* [REQUIREMENT]: Of the lines listed below, return exactly those that run from the line containing "chalcopyrite CuAlSe2; I-42d;" through the line containing "Mg5IrPt4; No. 123;", both included.
++++ SUPPLIED INFORMATION ++++
formula; space group; case; method; remark; result
Sc3Ni3LiZn2Al3; Imm2; -; r2SCAN meta-GGA; -; "density 5.037 g/cm³; mean distance to the nearest neighbour 2.640 Å; lattice constant a 4.333 Å; lattice constant b 13.04 Å; lattice constant c 6.182 Å; mean distance from Zn to its 8 nearest neighbours 2.672 Å"
ordered In0.4Ga0.6As0.6Sb0.4; No. 8; neutral Ga-on-In antisite defect, 30 atoms per supercell; r2SCAN meta-GGA; -; "mean outward shift of the defect site's first shell of neighbours -0.135 Å; largest shift of a host atom 0.145 Å"
SmMnSi; P4/nmm; (100) surface, 3.9 Å film; MACE-MPA-0 (machine-learned potential); -; surface energy 1.35 J/m²
PtNiCu2Al6; No. 8; substitutional Ir impurity at the Pt site, sublattice concentration 1/4; DFT (PBEsol); -; density of states within about 0.4 eV of the Fermi level 0.223 states/eV per atom
chalcopyrite CuAlSe2; I-42d; Te substituting for Al, 25% Te; DFT (PBEsol); -; "lattice constant a 5.613 Å; lattice constant c 11.28 Å; mean distance from the doped site to its 4 nearest neighbours 2.730 Å; change in volume per atom 4.359 %"
(010)-oriented cation-ordered orthorhombic zinc titanium nitride surface; -; film thickness 6.5 Å; r2SCAN+rVV10; -; ionization energy 4.54 eV
Mg5IrPt4; No. 123; -; HSE06 hybrid DFT; doubtful; density of states within about 0.4 eV of the Fermi level 0.268 states/eV per atom
(110)-oriented Ag2CuAl surface; No. 99; film thickness 8.5 Å; vdW-DF3-opt2; doubtful; density of states within about 0.2 eV of the Fermi level 0.366 states/eV per atom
++++
* [EXERCISE RESULT]:
chalcopyrite CuAlSe2; I-42d; Te substituting for Al, 25% Te; DFT (PBEsol); -; "lattice constant a 5.613 Å; lattice constant c 11.28 Å; mean distance from the doped site to its 4 nearest neighbours 2.730 Å; change in volume per atom 4.359 %"
(010)-oriented cation-ordered orthorhombic zinc titanium nitride surface; -; film thickness 6.5 Å; r2SCAN+rVV10; -; ionization energy 4.54 eV
Mg5IrPt4; No. 123; -; HSE06 hybrid DFT; doubtful; density of states within about 0.4 eV of the Fermi level 0.268 states/eV per atom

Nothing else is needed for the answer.